→ **TASK PROMPT**
Nothing below is to be printed except the lines between the line holding "DFT-r2SCAN predicts that" and the line holding "DFT-HSE06 predicts that", inclusive, each exactly as it appears.

Segment Open

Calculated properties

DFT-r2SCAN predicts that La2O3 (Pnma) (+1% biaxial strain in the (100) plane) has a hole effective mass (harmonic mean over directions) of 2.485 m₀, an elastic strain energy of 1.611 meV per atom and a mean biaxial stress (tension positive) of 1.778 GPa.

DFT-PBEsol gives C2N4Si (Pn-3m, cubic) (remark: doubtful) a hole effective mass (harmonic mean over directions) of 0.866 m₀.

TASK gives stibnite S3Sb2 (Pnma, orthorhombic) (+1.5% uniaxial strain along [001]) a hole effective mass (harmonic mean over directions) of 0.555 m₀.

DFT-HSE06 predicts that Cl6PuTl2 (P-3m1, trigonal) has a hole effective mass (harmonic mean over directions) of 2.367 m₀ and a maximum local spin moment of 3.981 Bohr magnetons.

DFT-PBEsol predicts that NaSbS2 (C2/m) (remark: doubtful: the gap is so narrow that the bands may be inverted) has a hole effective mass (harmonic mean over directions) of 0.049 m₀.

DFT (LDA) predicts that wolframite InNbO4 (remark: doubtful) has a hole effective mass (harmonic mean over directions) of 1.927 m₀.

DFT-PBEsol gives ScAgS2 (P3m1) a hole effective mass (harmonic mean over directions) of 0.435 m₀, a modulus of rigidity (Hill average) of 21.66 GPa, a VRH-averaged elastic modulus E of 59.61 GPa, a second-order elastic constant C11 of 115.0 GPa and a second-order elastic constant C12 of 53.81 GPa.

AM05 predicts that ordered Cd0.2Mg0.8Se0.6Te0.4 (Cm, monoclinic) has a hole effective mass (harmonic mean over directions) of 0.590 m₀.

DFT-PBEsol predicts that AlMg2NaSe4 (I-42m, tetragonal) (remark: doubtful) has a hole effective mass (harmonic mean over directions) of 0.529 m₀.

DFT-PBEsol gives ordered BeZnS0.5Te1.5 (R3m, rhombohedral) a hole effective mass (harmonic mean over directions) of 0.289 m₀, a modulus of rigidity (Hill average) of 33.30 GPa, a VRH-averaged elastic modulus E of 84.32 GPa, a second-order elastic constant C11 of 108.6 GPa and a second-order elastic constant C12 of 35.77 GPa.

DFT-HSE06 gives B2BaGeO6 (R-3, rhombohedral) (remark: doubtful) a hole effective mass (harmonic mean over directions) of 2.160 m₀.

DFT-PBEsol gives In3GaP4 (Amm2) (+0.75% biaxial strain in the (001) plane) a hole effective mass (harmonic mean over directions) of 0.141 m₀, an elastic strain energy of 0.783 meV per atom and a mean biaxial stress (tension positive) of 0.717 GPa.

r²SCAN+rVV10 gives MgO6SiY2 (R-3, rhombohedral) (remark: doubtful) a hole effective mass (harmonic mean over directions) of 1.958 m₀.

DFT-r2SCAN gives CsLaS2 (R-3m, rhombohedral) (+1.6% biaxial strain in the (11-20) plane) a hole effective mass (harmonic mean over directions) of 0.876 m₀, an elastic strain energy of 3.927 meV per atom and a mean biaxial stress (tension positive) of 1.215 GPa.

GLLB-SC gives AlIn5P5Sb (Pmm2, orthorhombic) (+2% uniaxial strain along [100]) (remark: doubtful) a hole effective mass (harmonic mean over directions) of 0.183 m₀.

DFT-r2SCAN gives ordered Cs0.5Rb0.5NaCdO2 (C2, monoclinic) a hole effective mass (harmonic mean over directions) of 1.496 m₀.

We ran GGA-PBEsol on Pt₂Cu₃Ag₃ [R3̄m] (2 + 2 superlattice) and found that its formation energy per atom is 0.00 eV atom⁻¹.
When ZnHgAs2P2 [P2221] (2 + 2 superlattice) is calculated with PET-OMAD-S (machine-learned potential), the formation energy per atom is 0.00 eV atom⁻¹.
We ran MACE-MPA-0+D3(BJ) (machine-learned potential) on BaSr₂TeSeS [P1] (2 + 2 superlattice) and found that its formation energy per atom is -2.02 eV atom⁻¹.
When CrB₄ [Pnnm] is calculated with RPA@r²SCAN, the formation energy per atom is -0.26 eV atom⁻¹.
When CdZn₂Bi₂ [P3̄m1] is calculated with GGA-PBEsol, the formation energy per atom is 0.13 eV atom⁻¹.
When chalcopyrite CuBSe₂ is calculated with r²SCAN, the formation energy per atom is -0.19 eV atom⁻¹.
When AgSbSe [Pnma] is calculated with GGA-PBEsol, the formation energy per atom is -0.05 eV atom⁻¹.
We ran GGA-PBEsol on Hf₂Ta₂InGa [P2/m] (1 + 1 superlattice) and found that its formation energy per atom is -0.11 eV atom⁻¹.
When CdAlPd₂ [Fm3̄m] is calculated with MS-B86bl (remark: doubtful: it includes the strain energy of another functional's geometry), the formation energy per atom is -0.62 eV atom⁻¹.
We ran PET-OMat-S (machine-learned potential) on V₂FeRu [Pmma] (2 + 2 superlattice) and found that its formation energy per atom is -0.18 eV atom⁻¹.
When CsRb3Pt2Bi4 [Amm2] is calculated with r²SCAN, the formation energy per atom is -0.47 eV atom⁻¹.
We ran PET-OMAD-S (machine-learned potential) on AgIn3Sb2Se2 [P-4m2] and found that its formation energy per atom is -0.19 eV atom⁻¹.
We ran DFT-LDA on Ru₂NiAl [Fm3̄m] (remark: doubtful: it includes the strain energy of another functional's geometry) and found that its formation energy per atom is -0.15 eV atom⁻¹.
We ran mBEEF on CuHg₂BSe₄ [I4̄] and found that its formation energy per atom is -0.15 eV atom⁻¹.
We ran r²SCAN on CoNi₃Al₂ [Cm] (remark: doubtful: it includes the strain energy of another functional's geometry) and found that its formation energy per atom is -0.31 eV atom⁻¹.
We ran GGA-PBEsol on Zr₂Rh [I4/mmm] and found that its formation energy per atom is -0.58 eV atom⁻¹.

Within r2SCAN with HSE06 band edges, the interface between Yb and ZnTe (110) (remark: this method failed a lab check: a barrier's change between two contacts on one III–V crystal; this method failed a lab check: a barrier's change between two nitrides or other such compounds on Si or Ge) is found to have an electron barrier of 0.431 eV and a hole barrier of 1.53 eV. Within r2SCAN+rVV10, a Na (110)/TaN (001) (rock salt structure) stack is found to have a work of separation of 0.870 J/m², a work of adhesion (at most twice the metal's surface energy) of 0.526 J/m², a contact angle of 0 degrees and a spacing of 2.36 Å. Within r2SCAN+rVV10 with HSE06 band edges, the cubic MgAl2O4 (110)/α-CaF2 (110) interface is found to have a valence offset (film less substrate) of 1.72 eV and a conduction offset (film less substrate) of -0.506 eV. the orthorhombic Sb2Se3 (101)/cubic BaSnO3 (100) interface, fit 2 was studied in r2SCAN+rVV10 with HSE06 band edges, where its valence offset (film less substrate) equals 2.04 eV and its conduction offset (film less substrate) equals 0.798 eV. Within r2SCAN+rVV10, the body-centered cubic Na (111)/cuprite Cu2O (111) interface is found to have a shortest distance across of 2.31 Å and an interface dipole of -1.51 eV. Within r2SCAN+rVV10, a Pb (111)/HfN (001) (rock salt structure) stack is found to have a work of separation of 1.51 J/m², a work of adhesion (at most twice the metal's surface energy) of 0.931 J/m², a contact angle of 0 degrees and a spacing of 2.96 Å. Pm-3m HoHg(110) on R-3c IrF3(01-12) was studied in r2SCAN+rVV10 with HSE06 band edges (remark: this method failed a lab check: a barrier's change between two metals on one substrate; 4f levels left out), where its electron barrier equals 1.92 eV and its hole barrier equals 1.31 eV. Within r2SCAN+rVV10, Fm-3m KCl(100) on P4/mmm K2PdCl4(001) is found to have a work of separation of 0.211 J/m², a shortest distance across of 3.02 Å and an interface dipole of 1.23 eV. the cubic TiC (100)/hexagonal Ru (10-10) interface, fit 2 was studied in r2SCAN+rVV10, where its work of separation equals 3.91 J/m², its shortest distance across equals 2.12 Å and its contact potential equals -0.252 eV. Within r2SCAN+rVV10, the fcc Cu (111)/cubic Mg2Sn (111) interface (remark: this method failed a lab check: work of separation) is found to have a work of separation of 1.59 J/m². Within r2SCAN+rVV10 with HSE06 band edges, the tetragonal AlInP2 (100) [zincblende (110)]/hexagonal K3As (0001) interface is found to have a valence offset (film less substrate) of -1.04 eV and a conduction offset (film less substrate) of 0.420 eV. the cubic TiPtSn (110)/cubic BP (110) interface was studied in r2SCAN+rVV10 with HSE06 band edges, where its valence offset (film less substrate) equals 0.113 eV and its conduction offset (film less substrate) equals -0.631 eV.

Segment Closed

→ **EXERCISE SOLUTION**
DFT-r2SCAN predicts that La2O3 (Pnma) (+1% biaxial strain in the (100) plane) has a hole effective mass (harmonic mean over directions) of 2.485 m₀, an elastic strain energy of 1.611 meV per atom and a mean biaxial stress (tension positive) of 1.778 GPa.

DFT-PBEsol gives C2N4Si (Pn-3m, cubic) (remark: doubtful) a hole effective mass (harmonic mean over directions) of 0.866 m₀.

TASK gives stibnite S3Sb2 (Pnma, orthorhombic) (+1.5% uniaxial strain along [001]) a hole effective mass (harmonic mean over directions) of 0.555 m₀.

DFT-HSE06 predicts that Cl6PuTl2 (P-3m1, trigonal) has a hole effective mass (harmonic mean over directions) of 2.367 m₀ and a maximum local spin moment of 3.981 Bohr magnetons.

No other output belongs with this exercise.